> Task prompt: Only the lines below starting at the one containing "Ge 1.99 5.908 25.814" and ending at the one containing "Si 5.839 1.93 31.398" belong in the answer, each copied exactly.

◆ ◆ ◆ ◆ ◆

Relaxed structures: Si0.28125Ge0.71875/Si0.46875Ge0.53125 on Si0.5Ge0.5(001)

Each layer is strained to the substrate's lattice, and an alloy is one quasirandom cell.

A superlattice of the two layers (Ge61Si35), relaxed in r2SCAN:
96
Lattice="7.8362 0 0 0 7.8362 0 0 0 33.4548" pbc="T T T"
Si 0.006 0.01 0.747
Ge 3.913 0.001 0.722
Si 3.927 3.915 0.679
Ge 7.828 3.907 0.706
Si 1.937 0.028 2.101
Ge 1.989 3.887 2.09
Ge 5.848 3.922 2.101
Si 5.899 7.833 2.08
Si 1.963 1.934 3.476
Ge 5.873 1.922 3.486
Ge 1.935 5.901 3.479
Ge 5.902 5.915 3.503
Ge 0.031 1.949 4.883
Ge 3.886 1.94 4.892
Si 0.009 5.886 4.891
Ge 3.91 5.894 4.899
Ge 0.005 3.948 6.279
Ge 3.913 3.921 6.307
Ge 0.033 7.805 6.316
Ge 3.885 7.831 6.346
Ge 1.949 3.934 7.733
Ge 5.887 3.931 7.727
Si 1.957 7.821 7.734
Ge 5.878 7.824 7.728
Ge 1.954 1.928 9.11
Ge 5.882 1.956 9.135
Ge 1.958 5.911 9.166
Ge 5.877 5.882 9.192
Ge 0.007 1.921 10.555
Ge 3.911 1.974 10.555
Si 0.01 5.915 10.559
Si 3.907 5.867 10.56
Ge 0.016 3.944 11.903
Si 3.902 3.948 11.912
Si 0.003 7.812 11.956
Ge 3.915 7.808 11.968
Si 1.928 0.01 13.326
Ge 1.98 3.909 13.337
Ge 5.856 3.934 13.284
Si 5.908 7.823 13.309
Si 1.955 1.927 14.686
Ge 5.881 1.941 14.678
Ge 1.929 5.913 14.742
Ge 5.909 5.898 14.723
Ge 3.892 1.943 16.082
Ge 0.026 1.957 16.095
Ge 3.926 5.894 16.128
Si 7.829 5.88 16.141
Ge 0.023 3.935 17.526
Ge 3.893 3.908 17.52
Ge 7.808 7.82 17.533
Ge 3.945 0.012 17.553
Si 5.877 0.028 18.948
Si 1.963 3.922 18.919
Ge 5.872 3.89 18.944
Ge 1.958 7.831 18.942
Si 5.86 1.932 20.323
Ge 1.977 1.994 20.321
Ge 1.984 5.84 20.34
Ge 5.853 5.907 20.329
Si 3.943 1.959 21.693
Ge 7.81 1.961 21.718
Si 3.922 5.875 21.738
Ge 7.833 5.874 21.755
Si 3.895 0.013 23.043
Si 3.952 3.904 23.046
Si 0.025 0.012 23.107
Si 7.804 3.905 23.11
Si 1.977 0.031 24.426
Ge 5.861 0.027 24.432
Ge 1.976 3.887 24.426
Si 5.861 3.89 24.432
Si 1.99 1.931 25.812
Si 5.847 1.988 25.813
Ge 5.845 5.844 25.814
Ge 1.99 5.908 25.814
Ge 0 1.959 27.164
Si 3.919 1.963 27.163
Si 3.922 5.874 27.213
Ge 7.832 5.878 27.219
Ge 3.956 0.013 28.555
Ge 7.798 0.016 28.632
Ge 0.028 3.903 28.629
Ge 3.889 3.906 28.573
Ge 1.985 0.007 29.981
Si 5.848 0.03 30.015
Si 1.974 3.909 30.003
Ge 5.862 3.887 30.017
Si 5.839 1.93 31.398
Ge 1.997 1.977 31.401
Ge 1.995 5.857 31.386
Ge 5.842 5.908 31.396
Ge 7.807 1.921 32.765
Si 3.946 1.974 32.793
Ge 0.005 5.913 32.793
Si 3.914 5.86 32.806
Relaxed crystal structures

SmTl3 (Pm-3m), relaxed in PBE:
{"group": "Pm-3m", "cell": {"a": 4.813}, "sites": [["Sm", "1a", 0, 0, 0], ["Tl", "3c", 0, 0.5, 0.5]]}

BaTl2 (P63/mmc), relaxed in PBE:
{"group": "P6_3/mmc", "cell": {"a": 5.369, "c": 8.628}, "sites": [["Ba", "2b", 0, 0, 0.25], ["Tl", "4f", "1/3", "2/3", 0.4543]]}

Li2Tl (Cmcm), relaxed in PBE:
{"group": "Cmcm", "cell": {"a": 4.722, "b": 10.3, "c": 4.798}, "sites": [["Tl", "4c", 0, 0.0971, 0.25], ["Li", "4c", 0, 0.4175, 0.25], ["Li", "4c", 0, 0.7558, 0.25]]}

Cs3Tl3Bi2 (Cmcm), relaxed in PBE:
{"group": "Cmcm", "cell": {"a": 12.876, "b": 11.062, "c": 11.697}, "sites": [["Cs", "4c", 0, 0.6832, 0.25], ["Cs", "8e", 0.2283, 0, 0], ["Tl", "4c", 0, 0.0611, 0.25], ["Tl", "8f", 0, 0.3419, 0.4092], ["Bi", "8g", 0.1781, 0.2545, 0.25]]}

Cs2Tl2Bi (I4/m), relaxed in PBE:
{"group": "I4/m", "cell": {"a": 11.132, "c": 8.512}, "sites": [["Cs", "8h", 0.2146, 0.4379, 0], ["Tl", "8h", 0.2046, 0.0674, 0], ["Bi", "4e", 0, 0, 0.2507]]}

Cs2Tl2Bi (Cmce), relaxed in PBE:
{"group": "Cmce", "cell": {"a": 14.578, "b": 14.169, "c": 10.404}, "sites": [["Cs", "8e", 0.25, 0.1584, 0.25], ["Cs", "8f", 0, 0.1567, 0.5719], ["Tl", "16g", 0.1161, 0.1038, 0.926], ["Bi", "8f", 0, 0.068, 0.1923]]}

La3Tl5 (Cmcm), relaxed in PBE:
{"group": "Cmcm", "cell": {"a": 10.597, "b": 8.54, "c": 10.867}, "sites": [["La", "4c", 0, 0.6238, 0.25], ["La", "8e", 0.2044, 0, 0], ["Tl", "4c", 0, 0.0078, 0.25], ["Tl", "8f", 0, 0.3047, 0.4551], ["Tl", "8g", 0.2155, 0.2881, 0.25]]}

Cs2Tl3Bi3 (R3m), relaxed in PBE:
{"group": "R3m", "cell": {"a": 7.036, "c": 24.054}, "sites": [["Cs", "3a", 0, 0, 0.249], ["Cs", "3a", 0, 0, 0.8306], ["Bi", "9b", 0.1745, 0.8255, 0.0889], ["Tl", "9b", 0.8322, 0.1678, 0.9873]]}

K2Tl2Bi (Cmce), relaxed in PBE:
{"group": "Cmce", "cell": {"a": 13.501, "b": 13.209, "c": 9.764}, "sites": [["K", "8e", 0.25, 0.1572, 0.25], ["K", "8f", 0, 0.1552, 0.5708], ["Tl", "16g", 0.1264, 0.1106, 0.9171], ["Bi", "8f", 0, 0.0754, 0.2045]]}

Cs3Tl3SnBi2 (Pmn21), relaxed in PBE:
{"group": "Pmn2_1", "cell": {"a": 12.295, "b": 8.593, "c": 8.692}, "sites": [["Cs", "2a", 0, 0.2371, 0], ["Cs", "4b", 0.2452, 0.7556, 0.0013], ["Tl", "2a", 0, 0.5174, 0.6603], ["Tl", "2a", 0, 0.6048, 0.2788], ["Tl", "2a", 0, 0.9902, 0.364], ["Sn", "2a", 0, 0.8838, 0.7099], ["Bi", "4b", 0.1791, 0.7498, 0.5086]]}

PtTl2 (I4/mcm), relaxed in PBE:
{"group": "I4/mcm", "cell": {"a": 7.031, "c": 5.681}, "sites": [["Pt", "4a", 0, 0, 0.25], ["Tl", "8h", 0.1608, 0.6608, 0]]}

Cs2SrTl4Bi2 (I4/mmm), relaxed in PBE:
{"group": "I4/mmm", "cell": {"a": 8.318, "c": 11.269}, "sites": [["Cs", "4d", 0, 0.5, 0.25], ["Sr", "2b", 0, 0, 0.5], ["Tl", "8h", 0.2015, 0.2015, 0], ["Bi", "4e", 0, 0, 0.1914]]}
Relaxed structures from a DFT study of these cases:
- solid Rh(nbd)(C5H5); molecular crystal, 8 formula units per primitive cell, hypothetical packing copied from the Co analogue, an ordered model of a disordered crystal
- gaseous Rh(nbd)(C5H5); 8 formula units per primitive cell, hypothetical packing copied from the Co analogue, an ordered model of a disordered crystal

They can include metastable forms, forms that only their symmetry keeps from distorting, and reference structures, such as a clean host or a free molecule. Many lattices were held, and may come from another functional.

The crystal (RhC12H13), relaxed in rev-vdW-DF2 with the lattice free:
{"group": "C2/c", "cell": {"a": 35.175, "b": 5.773, "c": 24.387, "beta": 131.67}, "sites": [["C", "8f", 0.0027, 0.2697, 0.3426], ["C", "8f", 0.0093, 0.0011, 0.4194], ["C", "8f", 0.0163, 0.1058, 0.6508], ["C", "8f", 0.0217, 0.0641, 0.1989], ["C", "8f", 0.0221, 0.231, 0.4157], ["C", "8f", 0.0802, 0.4809, 0.5925], ["C", "8f", 0.0903, 0.268, 0.8672], ["C", "8f", 0.1009, 0.2521, 0.6206], ["C", "8f", 0.1079, 0.3188, 0.9383], ["C", "8f", 0.1122, 0.3972, 0.0855], ["C", "8f", 0.1236, 0.1027, 0.4062], ["C", "8f", 0.1323, 0.1197, 0.8809], ["C", "8f", 0.141, 0.0521, 0.4769], ["C", "8f", 0.145, 0.236, 0.2608], ["C", "8f", 0.1465, 0.2355, 0.6339], ["C", "8f", 0.1536, 0.4636, 0.2898], ["C", "8f", 0.1544, 0.4534, 0.6139], ["C", "8f", 0.1602, 0.1999, 0.9934], ["C", "8f", 0.1809, 0.2199, 0.9542], ["C", "8f", 0.1976, 0.1184, 0.3096], ["C", "8f", 0.2114, 0.4808, 0.3556], ["C", "8f", 0.2199, 0.2581, 0.2828], ["C", "8f", 0.2246, 0.2299, 0.3855], ["C", "8f", 0.2287, 0.4862, 0.3119], ["H", "8f", 0.0067, 0.4293, 0.323], ["H", "8f", 0.0177, 0.0795, 0.9668], ["H", "8f", 0.0318, 0.2807, 0.6662], ["H", "8f", 0.0397, 0.0387, 0.2559], ["H", "8f", 0.0426, 0.3563, 0.4604], ["H", "8f", 0.0451, 0.4528, 0.0771], ["H", "8f", 0.062, 0.3666, 0.8168], ["H", "8f", 0.0847, 0.1167, 0.6308], ["H", "8f", 0.0957, 0.4627, 0.9524], ["H", "8f", 0.1057, 0.2251, 0.0624], ["H", "8f", 0.1088, 0.1431, 0.2264], ["H", "8f", 0.1183, 0.2742, 0.3831], ["H", "8f", 0.1252, 0.4242, 0.7816], ["H", "8f", 0.1315, 0.1004, 0.8353], ["H", "8f", 0.1513, 0.1764, 0.5186], ["H", "8f", 0.1715, 0.0851, 0.656], ["H", "8f", 0.1848, 0.2556, 0.0509], ["H", "8f", 0.1862, 0.4926, 0.6173], ["H", "8f", 0.1885, 0.4011, 0.9495], ["H", "8f", 0.1976, 0.0707, 0.8053], ["H", "8f", 0.2072, 0.1809, 0.4083], ["H", "8f", 0.2148, 0.1114, 0.9795], ["H", "8f", 0.2243, 0.3764, 0.8942], ["H", "8f", 0.234, 0.3034, 0.5738], ["H", "8f", 0.2386, 0.1798, 0.2652], ["H", "8f", 0.245, 0.1148, 0.1796], ["Rh", "8f", 0.0617, 0.0183, 0.8957], ["Rh", "8f", 0.1557, 0.469, 0.2046]]}

A free molecule (12 C, 13 H and 1 Rh atoms), relaxed in rev-vdW-DF2:
26
pbc="F F F"
H 2.846 1.454 -1.93
H 1.871 2.896 -1.432
H 2.656 1.532 0.764
H 0.331 1.221 -2.891
H 0.146 2.139 1.347
H 2.295 -1.04 0.25
H -1.31 1.949 -0.946
H 0.842 -1.234 -2.044
H -3.174 0.201 1.157
H -1.404 -0.336 3.135
H -2.873 -1.671 -0.786
H 0.05 -2.487 2.392
H -0.818 -3.284 -0.046
C 1.949 1.797 -1.389
C 1.871 1.246 0.054
C 0.657 1.084 -1.853
C 0.421 1.584 0.45
C 1.669 -0.262 -0.187
C -0.344 1.482 -0.752
C 0.904 -0.364 -1.389
C -2.44 -0.602 1.149
C -1.511 -0.894 2.208
C -2.284 -1.587 0.123
C -0.748 -2.022 1.819
C -1.201 -2.435 0.517
Rh -0.401 -0.367 0.279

◆ ◆ ◆ ◆ ◆

> Response area:
Ge 1.99 5.908 25.814
Ge 0 1.959 27.164
Si 3.919 1.963 27.163
Si 3.922 5.874 27.213
Ge 7.832 5.878 27.219
Ge 3.956 0.013 28.555
Ge 7.798 0.016 28.632
Ge 0.028 3.903 28.629
Ge 3.889 3.906 28.573
Ge 1.985 0.007 29.981
Si 5.848 0.03 30.015
Si 1.974 3.909 30.003
Ge 5.862 3.887 30.017
Si 5.839 1.93 31.398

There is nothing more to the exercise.